Work instructions:
Your answer must be every record below, written out exactly as it appears.

#### Data in this exercise

Calculated properties

We ran SCAN+rVV10 on the (110) surface of YZr2Ga (space group Cmcm) (4.2 Å film) (remark: doubtful) and found that its DOS near EF (about ±0.2 eV) is 1.361 states/eV per atom.
We ran r2SCAN+rVV10+SOC on Au3PdHf2 (space group P4mm, no. 99) and found that its DOS near EF (about ±0.2 eV) is 0.234 states/eV per atom.
When a (11-20)-oriented slab of ZnAgHf (thickness t ≈ 9 Å) is calculated with HISS, the DOS near EF (about ±0.2 eV) is 0.667 states/eV per atom.
We ran LDA on the (001) surface plane of SnIn4 (space group P4/nbm, no. 125) (slab thickness = 13.1 Å) and found that its DOS near EF (about ±0.2 eV) is 0.512 states/eV per atom.
We ran r2SCAN+SOC on the (101) surface of InGa2Te4 (space group I-42m) (16.3 Å film) and found that its DOS near EF (about ±0.2 eV) is 0.393 states/eV per atom.
When NiNbZrP (space group P21/m, no. 11) is calculated with TM, the DOS near EF (about ±0.2 eV) is 0.780 states/eV per atom.
When the (010) surface of YNbN2 (space group Pnma) (6.5 Å film) is calculated with PBEsol, the DOS near EF (about ±0.2 eV) is 0.504 states/eV per atom.
When the (11-20) surface plane of Al4GaAg2 (space group R-3m, no. 166) (slab thickness = 7.5 Å) is calculated with HSE06 (remark: doubtful), the DOS near EF (about ±0.2 eV) is 0.246 states/eV per atom.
Simulation summary

Calculations on trigonal BaMg5As4 (space group P-3m1) with r2SCAN yield a lattice contribution to the thermal conductivity along a at room temperature (Boltzmann transport, r2SCAN functional) of 1.45 W/m-K, a lattice thermal cond. κ_latt ∥ b (T = 300 K, r2SCAN, Boltzmann eq.) of 1.45 W/m-K, a κph ∥ c (300 K, BTE, r2SCAN) of 1.36 W/m-K, a Λ50 at room temperature (phonon BTE, r2SCAN) of 6.3 nm, a directionally averaged lattice thermal conductivity κl at room temperature for a monoisotopic composition (Peierls–Boltzmann equation, r2SCAN) of 1.44 W/m-K and a four-phonon scattering fraction for heat-carrying modes at room temperature from the Boltzmann transport equation with r2SCAN of 17.7 %.
With HSE06, we obtain for trigonal PbSn2PoTe2 (space group P3m1) a calculated direct band gap of 0.43 eV.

########

Result of the exercise:
Calculated properties

We ran SCAN+rVV10 on the (110) surface of YZr2Ga (space group Cmcm) (4.2 Å film) (remark: doubtful) and found that its DOS near EF (about ±0.2 eV) is 1.361 states/eV per atom.
We ran r2SCAN+rVV10+SOC on Au3PdHf2 (space group P4mm, no. 99) and found that its DOS near EF (about ±0.2 eV) is 0.234 states/eV per atom.
When a (11-20)-oriented slab of ZnAgHf (thickness t ≈ 9 Å) is calculated with HISS, the DOS near EF (about ±0.2 eV) is 0.667 states/eV per atom.
We ran LDA on the (001) surface plane of SnIn4 (space group P4/nbm, no. 125) (slab thickness = 13.1 Å) and found that its DOS near EF (about ±0.2 eV) is 0.512 states/eV per atom.
We ran r2SCAN+SOC on the (101) surface of InGa2Te4 (space group I-42m) (16.3 Å film) and found that its DOS near EF (about ±0.2 eV) is 0.393 states/eV per atom.
When NiNbZrP (space group P21/m, no. 11) is calculated with TM, the DOS near EF (about ±0.2 eV) is 0.780 states/eV per atom.
When the (010) surface of YNbN2 (space group Pnma) (6.5 Å film) is calculated with PBEsol, the DOS near EF (about ±0.2 eV) is 0.504 states/eV per atom.
When the (11-20) surface plane of Al4GaAg2 (space group R-3m, no. 166) (slab thickness = 7.5 Å) is calculated with HSE06 (remark: doubtful), the DOS near EF (about ±0.2 eV) is 0.246 states/eV per atom.
Simulation summary

Calculations on trigonal BaMg5As4 (space group P-3m1) with r2SCAN yield a lattice contribution to the thermal conductivity along a at room temperature (Boltzmann transport, r2SCAN functional) of 1.45 W/m-K, a lattice thermal cond. κ_latt ∥ b (T = 300 K, r2SCAN, Boltzmann eq.) of 1.45 W/m-K, a κph ∥ c (300 K, BTE, r2SCAN) of 1.36 W/m-K, a Λ50 at room temperature (phonon BTE, r2SCAN) of 6.3 nm, a directionally averaged lattice thermal conductivity κl at room temperature for a monoisotopic composition (Peierls–Boltzmann equation, r2SCAN) of 1.44 W/m-K and a four-phonon scattering fraction for heat-carrying modes at room temperature from the Boltzmann transport equation with r2SCAN of 17.7 %.
With HSE06, we obtain for trigonal PbSn2PoTe2 (space group P3m1) a calculated direct band gap of 0.43 eV.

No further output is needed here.